> Exercise description: Go from the first line below to the one with "N 1.297 0.533 14.64" and print each line exactly.

Saved entries:
=== Begin Enclosure ===
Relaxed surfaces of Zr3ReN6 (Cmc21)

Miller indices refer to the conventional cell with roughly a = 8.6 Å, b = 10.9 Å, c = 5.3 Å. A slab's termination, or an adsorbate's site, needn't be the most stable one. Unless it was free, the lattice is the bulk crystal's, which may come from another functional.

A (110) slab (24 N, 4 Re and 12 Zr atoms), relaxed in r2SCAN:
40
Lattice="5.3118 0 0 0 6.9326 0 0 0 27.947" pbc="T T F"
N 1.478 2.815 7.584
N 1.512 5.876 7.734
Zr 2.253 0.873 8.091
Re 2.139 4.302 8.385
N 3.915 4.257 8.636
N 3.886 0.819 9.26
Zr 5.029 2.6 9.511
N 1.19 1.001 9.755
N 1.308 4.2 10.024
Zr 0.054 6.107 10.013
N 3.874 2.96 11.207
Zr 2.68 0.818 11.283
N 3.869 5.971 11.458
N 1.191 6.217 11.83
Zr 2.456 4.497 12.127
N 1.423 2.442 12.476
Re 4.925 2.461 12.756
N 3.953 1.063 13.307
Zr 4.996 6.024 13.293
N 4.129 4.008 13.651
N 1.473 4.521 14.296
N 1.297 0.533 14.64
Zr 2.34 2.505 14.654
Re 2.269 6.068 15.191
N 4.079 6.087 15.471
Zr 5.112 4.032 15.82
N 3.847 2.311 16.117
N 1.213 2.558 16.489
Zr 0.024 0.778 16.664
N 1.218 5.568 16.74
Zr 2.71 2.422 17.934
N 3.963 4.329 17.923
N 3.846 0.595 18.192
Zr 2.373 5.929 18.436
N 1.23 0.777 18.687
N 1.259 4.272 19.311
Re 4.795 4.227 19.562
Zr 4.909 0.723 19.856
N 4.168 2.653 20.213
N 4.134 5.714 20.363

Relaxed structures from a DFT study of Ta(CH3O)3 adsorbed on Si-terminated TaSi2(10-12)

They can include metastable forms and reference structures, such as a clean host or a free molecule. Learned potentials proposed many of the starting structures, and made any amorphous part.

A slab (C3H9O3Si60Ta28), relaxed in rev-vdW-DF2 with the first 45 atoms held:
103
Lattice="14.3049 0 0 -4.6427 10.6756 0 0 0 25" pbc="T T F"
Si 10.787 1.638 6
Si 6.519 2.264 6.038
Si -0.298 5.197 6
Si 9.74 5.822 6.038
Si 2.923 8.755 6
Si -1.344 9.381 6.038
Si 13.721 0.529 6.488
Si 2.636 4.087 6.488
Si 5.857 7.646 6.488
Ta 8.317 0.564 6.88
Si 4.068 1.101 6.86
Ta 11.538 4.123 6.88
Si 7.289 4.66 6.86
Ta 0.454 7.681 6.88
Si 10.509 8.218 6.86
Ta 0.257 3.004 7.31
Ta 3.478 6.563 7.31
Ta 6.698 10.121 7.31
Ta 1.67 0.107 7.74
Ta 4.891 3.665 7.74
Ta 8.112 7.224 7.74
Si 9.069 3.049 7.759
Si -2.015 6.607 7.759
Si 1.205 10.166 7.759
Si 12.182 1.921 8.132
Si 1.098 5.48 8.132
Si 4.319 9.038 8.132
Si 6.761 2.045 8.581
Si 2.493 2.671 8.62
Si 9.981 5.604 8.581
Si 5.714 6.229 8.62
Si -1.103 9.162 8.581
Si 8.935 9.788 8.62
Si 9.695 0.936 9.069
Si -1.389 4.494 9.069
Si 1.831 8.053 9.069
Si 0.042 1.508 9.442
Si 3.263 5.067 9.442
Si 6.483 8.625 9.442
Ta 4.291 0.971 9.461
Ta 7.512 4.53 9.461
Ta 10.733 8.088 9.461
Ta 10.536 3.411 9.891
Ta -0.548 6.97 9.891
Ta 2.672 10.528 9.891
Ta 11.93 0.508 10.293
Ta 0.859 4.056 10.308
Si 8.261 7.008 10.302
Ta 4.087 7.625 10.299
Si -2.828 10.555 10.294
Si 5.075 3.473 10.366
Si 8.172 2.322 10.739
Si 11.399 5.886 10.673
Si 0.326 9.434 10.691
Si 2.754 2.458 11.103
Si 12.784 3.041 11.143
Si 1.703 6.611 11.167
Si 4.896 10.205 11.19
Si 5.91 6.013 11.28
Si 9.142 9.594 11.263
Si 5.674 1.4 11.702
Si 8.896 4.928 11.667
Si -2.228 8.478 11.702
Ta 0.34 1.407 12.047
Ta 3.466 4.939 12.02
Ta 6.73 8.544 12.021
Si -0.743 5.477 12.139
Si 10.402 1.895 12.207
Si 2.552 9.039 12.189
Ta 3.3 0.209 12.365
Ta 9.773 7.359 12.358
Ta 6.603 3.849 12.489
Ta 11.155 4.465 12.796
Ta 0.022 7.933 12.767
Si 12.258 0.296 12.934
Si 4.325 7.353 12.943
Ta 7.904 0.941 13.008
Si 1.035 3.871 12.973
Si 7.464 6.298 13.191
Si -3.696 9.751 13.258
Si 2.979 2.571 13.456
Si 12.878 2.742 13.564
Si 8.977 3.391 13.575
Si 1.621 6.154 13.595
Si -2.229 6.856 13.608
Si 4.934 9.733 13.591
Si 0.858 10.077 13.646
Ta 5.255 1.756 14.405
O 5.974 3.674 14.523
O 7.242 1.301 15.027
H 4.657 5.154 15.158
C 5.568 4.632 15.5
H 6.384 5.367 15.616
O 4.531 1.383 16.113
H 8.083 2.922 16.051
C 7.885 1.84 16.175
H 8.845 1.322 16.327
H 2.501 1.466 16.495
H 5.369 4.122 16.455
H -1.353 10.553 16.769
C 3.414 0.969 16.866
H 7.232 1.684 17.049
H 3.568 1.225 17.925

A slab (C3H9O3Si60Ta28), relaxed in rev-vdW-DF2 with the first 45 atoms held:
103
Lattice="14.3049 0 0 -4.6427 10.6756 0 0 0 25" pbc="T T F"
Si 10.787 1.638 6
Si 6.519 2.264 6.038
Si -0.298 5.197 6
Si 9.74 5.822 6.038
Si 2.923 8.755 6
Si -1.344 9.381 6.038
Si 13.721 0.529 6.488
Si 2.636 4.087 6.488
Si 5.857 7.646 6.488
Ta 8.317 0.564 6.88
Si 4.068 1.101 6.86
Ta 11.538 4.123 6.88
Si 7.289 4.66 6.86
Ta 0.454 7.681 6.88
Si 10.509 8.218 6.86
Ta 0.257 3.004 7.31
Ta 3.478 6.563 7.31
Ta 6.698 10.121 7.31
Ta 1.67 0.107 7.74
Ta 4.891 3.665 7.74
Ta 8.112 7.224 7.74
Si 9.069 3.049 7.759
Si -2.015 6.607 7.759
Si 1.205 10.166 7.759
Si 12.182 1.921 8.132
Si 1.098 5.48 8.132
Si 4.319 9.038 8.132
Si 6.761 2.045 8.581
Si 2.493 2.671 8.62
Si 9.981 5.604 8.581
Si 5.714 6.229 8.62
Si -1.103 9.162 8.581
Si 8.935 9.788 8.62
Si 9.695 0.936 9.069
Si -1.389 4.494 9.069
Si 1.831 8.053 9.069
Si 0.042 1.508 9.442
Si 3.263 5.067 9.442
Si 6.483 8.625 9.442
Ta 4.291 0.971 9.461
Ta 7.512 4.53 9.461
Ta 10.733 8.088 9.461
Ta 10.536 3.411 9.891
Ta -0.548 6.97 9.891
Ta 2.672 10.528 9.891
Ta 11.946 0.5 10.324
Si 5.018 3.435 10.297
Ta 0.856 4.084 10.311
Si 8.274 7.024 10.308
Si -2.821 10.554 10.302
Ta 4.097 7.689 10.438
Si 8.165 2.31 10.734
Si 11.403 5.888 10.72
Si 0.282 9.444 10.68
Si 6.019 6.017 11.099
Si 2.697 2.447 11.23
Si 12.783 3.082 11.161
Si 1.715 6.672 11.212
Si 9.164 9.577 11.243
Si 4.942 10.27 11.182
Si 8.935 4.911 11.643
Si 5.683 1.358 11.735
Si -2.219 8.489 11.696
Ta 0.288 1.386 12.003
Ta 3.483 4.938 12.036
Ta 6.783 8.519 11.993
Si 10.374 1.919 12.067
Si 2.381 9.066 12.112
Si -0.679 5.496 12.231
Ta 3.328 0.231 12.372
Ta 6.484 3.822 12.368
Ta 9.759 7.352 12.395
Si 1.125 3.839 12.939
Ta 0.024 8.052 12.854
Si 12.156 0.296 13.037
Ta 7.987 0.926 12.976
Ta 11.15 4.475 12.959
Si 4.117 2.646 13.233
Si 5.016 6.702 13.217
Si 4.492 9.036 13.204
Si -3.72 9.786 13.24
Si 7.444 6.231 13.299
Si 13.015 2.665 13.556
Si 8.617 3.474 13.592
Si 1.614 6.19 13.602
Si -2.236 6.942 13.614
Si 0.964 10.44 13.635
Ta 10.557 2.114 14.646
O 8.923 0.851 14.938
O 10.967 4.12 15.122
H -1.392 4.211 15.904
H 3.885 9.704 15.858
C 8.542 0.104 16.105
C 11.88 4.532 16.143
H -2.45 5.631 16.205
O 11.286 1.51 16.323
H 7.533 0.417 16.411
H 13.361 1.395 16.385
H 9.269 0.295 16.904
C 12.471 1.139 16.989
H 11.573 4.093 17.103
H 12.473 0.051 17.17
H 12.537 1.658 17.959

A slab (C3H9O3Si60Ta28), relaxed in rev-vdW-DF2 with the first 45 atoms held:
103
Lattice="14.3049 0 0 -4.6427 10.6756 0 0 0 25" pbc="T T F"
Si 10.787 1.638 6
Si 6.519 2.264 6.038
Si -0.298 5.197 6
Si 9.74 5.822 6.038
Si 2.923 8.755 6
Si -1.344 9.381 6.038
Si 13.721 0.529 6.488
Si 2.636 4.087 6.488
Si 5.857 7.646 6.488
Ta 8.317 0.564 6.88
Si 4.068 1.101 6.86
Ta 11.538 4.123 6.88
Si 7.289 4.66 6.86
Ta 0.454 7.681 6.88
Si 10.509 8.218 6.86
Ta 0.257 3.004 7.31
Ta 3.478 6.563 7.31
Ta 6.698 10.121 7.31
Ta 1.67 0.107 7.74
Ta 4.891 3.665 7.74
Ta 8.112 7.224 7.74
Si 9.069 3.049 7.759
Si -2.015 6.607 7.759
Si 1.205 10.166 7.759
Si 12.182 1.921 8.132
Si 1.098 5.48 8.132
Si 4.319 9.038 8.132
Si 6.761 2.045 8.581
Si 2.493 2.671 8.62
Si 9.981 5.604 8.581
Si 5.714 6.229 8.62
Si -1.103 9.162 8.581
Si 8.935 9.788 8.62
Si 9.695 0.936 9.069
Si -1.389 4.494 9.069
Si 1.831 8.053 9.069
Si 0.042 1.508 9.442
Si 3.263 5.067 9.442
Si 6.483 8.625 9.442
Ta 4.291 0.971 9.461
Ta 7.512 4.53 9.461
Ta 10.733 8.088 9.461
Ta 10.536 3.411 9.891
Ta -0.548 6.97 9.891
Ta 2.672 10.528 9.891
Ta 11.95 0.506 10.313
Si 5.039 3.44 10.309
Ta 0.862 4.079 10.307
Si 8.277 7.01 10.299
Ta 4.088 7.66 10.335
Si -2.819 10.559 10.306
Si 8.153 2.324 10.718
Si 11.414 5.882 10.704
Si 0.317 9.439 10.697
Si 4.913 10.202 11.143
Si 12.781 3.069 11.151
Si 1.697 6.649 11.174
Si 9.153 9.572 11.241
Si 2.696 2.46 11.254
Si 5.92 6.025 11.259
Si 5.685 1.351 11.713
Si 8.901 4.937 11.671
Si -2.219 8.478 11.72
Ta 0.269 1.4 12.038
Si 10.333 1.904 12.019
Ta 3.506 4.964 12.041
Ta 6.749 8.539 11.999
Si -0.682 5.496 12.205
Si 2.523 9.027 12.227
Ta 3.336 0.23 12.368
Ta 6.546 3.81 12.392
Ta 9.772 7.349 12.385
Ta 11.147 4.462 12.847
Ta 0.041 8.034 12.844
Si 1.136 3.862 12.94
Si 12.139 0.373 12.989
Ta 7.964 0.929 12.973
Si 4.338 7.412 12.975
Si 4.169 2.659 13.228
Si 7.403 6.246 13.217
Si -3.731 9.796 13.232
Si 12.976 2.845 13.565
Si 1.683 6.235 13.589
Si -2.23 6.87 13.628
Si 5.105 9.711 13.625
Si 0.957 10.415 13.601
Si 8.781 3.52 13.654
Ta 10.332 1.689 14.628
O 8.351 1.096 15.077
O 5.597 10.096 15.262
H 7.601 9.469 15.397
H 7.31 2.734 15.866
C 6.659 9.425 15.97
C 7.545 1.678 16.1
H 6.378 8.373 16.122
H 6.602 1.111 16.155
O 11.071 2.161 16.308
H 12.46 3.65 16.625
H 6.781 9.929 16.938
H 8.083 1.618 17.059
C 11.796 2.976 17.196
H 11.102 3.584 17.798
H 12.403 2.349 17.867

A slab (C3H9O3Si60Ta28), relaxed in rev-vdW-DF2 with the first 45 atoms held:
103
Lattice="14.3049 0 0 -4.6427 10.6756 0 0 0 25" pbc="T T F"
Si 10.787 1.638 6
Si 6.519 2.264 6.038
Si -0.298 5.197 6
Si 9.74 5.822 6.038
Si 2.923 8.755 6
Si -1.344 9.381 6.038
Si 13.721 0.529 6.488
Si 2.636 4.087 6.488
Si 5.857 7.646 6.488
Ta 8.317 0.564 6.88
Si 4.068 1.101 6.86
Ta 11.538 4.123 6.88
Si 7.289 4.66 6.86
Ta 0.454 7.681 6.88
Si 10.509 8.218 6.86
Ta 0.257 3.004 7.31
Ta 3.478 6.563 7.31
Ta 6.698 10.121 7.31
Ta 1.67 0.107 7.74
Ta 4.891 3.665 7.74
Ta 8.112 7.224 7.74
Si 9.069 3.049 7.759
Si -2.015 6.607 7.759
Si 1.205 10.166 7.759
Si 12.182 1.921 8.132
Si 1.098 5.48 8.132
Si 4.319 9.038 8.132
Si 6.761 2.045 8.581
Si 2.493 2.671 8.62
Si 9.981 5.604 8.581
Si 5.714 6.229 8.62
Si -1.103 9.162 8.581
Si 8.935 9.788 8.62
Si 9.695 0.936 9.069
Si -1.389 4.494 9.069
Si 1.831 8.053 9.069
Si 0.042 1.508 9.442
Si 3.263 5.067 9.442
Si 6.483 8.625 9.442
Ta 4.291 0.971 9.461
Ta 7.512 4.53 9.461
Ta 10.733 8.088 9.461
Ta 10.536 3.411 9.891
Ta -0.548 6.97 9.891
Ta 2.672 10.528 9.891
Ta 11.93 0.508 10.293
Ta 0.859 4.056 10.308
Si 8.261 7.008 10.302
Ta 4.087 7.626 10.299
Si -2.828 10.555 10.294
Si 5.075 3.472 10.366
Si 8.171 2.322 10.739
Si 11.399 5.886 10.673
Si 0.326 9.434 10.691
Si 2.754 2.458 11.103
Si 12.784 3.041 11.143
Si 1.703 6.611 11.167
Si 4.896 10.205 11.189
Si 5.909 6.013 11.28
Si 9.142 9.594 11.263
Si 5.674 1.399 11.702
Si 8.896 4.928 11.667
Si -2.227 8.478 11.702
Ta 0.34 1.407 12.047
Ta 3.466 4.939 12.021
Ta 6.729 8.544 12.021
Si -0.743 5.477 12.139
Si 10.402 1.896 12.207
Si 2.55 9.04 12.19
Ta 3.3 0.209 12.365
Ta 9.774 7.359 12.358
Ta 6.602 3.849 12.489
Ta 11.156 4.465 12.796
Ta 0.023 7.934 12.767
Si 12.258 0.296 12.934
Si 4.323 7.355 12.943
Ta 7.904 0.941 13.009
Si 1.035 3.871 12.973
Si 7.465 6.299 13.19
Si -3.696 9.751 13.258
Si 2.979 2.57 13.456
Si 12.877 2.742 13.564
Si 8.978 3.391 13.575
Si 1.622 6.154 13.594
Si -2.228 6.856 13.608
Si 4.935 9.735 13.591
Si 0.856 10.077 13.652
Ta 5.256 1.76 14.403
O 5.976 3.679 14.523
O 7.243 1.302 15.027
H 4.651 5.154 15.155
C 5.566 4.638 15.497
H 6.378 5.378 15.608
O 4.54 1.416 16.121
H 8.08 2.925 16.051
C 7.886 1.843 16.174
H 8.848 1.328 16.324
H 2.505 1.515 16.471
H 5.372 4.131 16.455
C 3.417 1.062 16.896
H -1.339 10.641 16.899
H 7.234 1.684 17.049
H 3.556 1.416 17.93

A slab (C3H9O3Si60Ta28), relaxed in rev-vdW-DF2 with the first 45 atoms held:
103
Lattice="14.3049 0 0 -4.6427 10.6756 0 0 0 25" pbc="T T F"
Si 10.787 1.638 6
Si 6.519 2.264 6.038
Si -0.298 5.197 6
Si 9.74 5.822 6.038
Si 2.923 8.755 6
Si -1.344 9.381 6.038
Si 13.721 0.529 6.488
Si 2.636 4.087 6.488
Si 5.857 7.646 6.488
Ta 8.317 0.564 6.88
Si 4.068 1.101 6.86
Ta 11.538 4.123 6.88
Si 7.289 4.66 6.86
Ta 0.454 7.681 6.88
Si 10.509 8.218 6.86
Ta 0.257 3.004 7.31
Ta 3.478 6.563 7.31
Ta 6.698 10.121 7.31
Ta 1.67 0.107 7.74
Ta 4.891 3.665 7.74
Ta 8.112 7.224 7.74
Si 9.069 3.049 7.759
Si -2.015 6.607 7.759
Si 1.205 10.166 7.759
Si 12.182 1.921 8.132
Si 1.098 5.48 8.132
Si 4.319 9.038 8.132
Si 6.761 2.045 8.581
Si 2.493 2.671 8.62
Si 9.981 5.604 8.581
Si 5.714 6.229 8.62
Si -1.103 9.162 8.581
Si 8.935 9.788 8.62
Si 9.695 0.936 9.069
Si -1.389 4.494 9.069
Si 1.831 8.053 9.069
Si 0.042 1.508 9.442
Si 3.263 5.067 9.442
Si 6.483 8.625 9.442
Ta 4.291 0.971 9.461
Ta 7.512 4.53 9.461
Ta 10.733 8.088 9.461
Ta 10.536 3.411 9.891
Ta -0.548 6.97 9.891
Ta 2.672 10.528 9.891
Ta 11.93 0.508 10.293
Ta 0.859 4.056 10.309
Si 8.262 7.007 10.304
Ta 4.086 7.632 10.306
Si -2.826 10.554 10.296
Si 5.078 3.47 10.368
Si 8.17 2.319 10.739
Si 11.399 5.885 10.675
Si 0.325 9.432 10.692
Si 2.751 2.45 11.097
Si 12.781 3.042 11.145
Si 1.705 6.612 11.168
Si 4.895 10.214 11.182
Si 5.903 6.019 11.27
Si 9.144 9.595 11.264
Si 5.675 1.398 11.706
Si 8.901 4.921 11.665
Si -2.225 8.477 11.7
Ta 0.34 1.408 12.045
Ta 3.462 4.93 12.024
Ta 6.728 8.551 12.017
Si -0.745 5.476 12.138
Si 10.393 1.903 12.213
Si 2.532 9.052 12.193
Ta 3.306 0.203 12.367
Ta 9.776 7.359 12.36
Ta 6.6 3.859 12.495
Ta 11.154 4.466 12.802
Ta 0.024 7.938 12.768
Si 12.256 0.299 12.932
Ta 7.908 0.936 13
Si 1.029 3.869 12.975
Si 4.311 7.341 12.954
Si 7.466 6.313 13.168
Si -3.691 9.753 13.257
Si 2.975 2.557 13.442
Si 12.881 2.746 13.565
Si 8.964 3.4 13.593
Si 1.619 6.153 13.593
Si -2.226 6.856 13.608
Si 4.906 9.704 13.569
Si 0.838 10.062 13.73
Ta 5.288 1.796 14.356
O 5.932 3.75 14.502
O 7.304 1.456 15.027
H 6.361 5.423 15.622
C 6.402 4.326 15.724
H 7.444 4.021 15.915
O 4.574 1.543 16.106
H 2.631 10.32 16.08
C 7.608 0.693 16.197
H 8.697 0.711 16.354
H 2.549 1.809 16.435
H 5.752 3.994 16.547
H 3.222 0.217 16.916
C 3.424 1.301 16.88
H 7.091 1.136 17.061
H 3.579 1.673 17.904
=== End Enclosure ===
> Result below:
Relaxed surfaces of Zr3ReN6 (Cmc21)

Miller indices refer to the conventional cell with roughly a = 8.6 Å, b = 10.9 Å, c = 5.3 Å. A slab's termination, or an adsorbate's site, needn't be the most stable one. Unless it was free, the lattice is the bulk crystal's, which may come from another functional.

A (110) slab (24 N, 4 Re and 12 Zr atoms), relaxed in r2SCAN:
40
Lattice="5.3118 0 0 0 6.9326 0 0 0 27.947" pbc="T T F"
N 1.478 2.815 7.584
N 1.512 5.876 7.734
Zr 2.253 0.873 8.091
Re 2.139 4.302 8.385
N 3.915 4.257 8.636
N 3.886 0.819 9.26
Zr 5.029 2.6 9.511
N 1.19 1.001 9.755
N 1.308 4.2 10.024
Zr 0.054 6.107 10.013
N 3.874 2.96 11.207
Zr 2.68 0.818 11.283
N 3.869 5.971 11.458
N 1.191 6.217 11.83
Zr 2.456 4.497 12.127
N 1.423 2.442 12.476
Re 4.925 2.461 12.756
N 3.953 1.063 13.307
Zr 4.996 6.024 13.293
N 4.129 4.008 13.651
N 1.473 4.521 14.296
N 1.297 0.533 14.64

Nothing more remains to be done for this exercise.